• [TASK DIRECTIONS]:
Would you please return the lines of the entries below starting at the line that has "Q: What does r2SCAN give for ordered" and ending at the line that has "Task: estimate the r²SCAN+rVV10 result for K₃Ce₂ScSe₆", both included, exactly as they are?

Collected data
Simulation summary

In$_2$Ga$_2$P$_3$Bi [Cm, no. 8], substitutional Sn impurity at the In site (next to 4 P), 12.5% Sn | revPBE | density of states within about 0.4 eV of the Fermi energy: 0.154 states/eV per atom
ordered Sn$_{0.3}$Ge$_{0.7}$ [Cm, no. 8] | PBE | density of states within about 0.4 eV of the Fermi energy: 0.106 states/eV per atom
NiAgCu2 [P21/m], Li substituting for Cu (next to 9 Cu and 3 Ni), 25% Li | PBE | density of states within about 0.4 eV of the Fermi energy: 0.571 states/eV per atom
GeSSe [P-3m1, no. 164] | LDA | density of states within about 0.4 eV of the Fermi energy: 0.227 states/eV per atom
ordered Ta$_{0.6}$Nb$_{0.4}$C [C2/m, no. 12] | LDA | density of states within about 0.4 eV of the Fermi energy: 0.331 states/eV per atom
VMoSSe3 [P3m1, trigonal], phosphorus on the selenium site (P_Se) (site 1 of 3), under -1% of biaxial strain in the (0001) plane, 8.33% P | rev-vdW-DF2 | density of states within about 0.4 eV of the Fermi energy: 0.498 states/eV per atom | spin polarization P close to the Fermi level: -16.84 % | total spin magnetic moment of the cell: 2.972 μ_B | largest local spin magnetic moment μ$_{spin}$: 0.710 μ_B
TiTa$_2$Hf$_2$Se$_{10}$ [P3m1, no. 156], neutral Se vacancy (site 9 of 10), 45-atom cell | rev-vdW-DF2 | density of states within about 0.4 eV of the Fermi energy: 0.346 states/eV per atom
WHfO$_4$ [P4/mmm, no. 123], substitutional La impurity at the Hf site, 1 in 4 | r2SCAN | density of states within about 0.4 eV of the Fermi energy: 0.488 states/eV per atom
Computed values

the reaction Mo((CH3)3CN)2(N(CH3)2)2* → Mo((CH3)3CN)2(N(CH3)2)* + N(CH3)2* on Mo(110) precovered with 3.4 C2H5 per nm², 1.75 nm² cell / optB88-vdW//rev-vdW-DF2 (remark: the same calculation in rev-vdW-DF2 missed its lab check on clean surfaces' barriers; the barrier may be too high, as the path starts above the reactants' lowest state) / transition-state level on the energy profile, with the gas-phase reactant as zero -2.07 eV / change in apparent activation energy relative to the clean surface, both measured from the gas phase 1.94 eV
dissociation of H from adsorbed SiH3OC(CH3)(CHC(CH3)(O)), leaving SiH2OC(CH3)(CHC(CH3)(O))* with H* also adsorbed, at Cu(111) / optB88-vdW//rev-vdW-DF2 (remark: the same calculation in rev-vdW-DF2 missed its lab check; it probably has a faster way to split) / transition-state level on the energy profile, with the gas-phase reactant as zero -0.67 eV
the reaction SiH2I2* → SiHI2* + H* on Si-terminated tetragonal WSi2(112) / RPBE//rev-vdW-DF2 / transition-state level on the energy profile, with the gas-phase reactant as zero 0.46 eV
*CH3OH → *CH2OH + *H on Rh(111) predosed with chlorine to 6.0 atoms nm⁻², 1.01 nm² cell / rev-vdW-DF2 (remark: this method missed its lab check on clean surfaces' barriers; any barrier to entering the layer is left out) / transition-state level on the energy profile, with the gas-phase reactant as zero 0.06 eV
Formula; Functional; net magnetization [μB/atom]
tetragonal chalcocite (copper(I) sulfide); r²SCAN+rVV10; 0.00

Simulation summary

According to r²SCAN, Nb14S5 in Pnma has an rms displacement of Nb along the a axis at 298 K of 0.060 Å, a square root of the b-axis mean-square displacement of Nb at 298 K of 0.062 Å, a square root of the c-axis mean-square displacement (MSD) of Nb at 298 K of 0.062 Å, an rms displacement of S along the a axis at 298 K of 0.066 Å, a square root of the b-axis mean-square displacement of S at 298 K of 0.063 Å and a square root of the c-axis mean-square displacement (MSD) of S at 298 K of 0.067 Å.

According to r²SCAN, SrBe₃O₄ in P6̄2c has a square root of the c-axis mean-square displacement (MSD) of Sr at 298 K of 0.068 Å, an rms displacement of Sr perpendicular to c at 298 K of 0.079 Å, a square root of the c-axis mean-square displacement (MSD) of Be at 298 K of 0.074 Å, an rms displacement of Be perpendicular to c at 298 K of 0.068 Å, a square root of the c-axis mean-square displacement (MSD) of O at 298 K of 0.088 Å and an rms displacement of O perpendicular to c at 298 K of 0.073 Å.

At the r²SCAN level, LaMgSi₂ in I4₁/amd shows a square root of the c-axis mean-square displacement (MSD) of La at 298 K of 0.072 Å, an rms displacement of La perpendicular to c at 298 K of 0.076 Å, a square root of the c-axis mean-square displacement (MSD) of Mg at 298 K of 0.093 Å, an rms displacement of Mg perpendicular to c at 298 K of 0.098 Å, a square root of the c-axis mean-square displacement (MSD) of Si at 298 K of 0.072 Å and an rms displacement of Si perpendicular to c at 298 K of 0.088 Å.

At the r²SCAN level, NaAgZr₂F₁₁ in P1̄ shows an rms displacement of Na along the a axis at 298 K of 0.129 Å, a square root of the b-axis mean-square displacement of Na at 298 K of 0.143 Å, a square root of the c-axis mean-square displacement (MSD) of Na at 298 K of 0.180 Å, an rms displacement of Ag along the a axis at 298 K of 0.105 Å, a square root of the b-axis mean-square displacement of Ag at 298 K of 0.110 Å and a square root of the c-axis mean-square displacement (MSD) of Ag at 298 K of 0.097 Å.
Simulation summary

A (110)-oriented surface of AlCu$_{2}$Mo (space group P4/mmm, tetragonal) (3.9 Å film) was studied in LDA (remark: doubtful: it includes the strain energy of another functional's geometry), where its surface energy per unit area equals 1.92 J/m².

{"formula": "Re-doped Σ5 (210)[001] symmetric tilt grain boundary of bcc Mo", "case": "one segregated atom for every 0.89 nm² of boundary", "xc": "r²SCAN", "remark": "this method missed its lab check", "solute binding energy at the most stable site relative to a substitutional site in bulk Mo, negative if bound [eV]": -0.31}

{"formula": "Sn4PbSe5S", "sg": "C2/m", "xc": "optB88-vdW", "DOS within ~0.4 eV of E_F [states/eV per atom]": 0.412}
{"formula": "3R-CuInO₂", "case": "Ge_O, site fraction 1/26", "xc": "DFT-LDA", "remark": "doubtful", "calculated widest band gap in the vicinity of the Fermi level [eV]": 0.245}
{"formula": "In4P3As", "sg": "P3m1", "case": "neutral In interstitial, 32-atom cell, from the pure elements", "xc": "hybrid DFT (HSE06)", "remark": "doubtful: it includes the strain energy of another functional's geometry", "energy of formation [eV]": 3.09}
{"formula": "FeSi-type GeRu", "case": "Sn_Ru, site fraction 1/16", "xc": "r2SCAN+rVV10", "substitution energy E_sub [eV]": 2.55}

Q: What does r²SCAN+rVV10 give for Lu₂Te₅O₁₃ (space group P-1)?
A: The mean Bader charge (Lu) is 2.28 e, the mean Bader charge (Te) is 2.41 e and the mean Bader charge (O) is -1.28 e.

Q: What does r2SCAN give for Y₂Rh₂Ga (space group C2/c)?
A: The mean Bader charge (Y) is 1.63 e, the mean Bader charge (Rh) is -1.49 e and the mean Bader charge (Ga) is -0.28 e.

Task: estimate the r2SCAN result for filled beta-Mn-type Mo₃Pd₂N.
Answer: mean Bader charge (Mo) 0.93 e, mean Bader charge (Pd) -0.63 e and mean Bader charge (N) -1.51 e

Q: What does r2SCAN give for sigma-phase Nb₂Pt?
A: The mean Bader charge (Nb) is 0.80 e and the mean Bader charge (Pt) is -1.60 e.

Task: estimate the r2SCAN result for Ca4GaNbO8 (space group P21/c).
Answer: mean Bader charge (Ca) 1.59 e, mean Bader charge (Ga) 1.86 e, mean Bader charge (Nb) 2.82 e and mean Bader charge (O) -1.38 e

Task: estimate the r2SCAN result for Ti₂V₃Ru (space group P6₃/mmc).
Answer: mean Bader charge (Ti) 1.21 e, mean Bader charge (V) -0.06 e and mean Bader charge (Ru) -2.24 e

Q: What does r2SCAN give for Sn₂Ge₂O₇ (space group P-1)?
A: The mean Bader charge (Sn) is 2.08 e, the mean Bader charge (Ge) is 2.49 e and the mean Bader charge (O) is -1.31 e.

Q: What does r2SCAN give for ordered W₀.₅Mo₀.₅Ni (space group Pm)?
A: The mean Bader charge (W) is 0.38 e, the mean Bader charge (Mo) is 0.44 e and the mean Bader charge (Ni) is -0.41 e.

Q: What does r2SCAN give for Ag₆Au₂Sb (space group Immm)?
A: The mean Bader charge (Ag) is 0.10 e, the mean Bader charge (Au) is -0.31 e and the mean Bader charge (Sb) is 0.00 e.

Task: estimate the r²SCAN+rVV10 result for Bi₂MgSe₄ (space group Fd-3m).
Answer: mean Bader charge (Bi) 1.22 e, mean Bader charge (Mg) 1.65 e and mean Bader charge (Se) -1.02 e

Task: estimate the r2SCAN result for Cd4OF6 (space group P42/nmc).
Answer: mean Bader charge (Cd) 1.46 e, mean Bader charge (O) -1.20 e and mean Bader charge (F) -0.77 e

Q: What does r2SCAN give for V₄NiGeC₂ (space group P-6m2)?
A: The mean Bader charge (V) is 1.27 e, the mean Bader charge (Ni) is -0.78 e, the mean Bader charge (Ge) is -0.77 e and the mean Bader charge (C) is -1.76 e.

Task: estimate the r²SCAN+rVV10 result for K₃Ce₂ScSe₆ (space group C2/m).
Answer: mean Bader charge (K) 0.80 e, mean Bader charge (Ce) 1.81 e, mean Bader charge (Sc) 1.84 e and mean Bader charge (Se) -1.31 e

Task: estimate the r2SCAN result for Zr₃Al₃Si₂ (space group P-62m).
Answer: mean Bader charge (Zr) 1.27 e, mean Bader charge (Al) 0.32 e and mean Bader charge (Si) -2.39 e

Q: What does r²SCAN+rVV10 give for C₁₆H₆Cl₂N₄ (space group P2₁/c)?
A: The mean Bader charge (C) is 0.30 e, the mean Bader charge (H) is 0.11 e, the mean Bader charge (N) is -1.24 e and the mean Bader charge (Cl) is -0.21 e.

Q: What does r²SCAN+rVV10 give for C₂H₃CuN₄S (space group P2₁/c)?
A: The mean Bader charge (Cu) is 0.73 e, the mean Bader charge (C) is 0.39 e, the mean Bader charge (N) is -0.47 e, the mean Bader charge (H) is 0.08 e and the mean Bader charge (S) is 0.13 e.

• [TASK ANSWER]:
Q: What does r2SCAN give for ordered W₀.₅Mo₀.₅Ni (space group Pm)?
A: The mean Bader charge (W) is 0.38 e, the mean Bader charge (Mo) is 0.44 e and the mean Bader charge (Ni) is -0.41 e.

Q: What does r2SCAN give for Ag₆Au₂Sb (space group Immm)?
A: The mean Bader charge (Ag) is 0.10 e, the mean Bader charge (Au) is -0.31 e and the mean Bader charge (Sb) is 0.00 e.

Task: estimate the r²SCAN+rVV10 result for Bi₂MgSe₄ (space group Fd-3m).
Answer: mean Bader charge (Bi) 1.22 e, mean Bader charge (Mg) 1.65 e and mean Bader charge (Se) -1.02 e

Task: estimate the r2SCAN result for Cd4OF6 (space group P42/nmc).
Answer: mean Bader charge (Cd) 1.46 e, mean Bader charge (O) -1.20 e and mean Bader charge (F) -0.77 e

Q: What does r2SCAN give for V₄NiGeC₂ (space group P-6m2)?
A: The mean Bader charge (V) is 1.27 e, the mean Bader charge (Ni) is -0.78 e, the mean Bader charge (Ge) is -0.77 e and the mean Bader charge (C) is -1.76 e.

Task: estimate the r²SCAN+rVV10 result for K₃Ce₂ScSe₆ (space group C2/m).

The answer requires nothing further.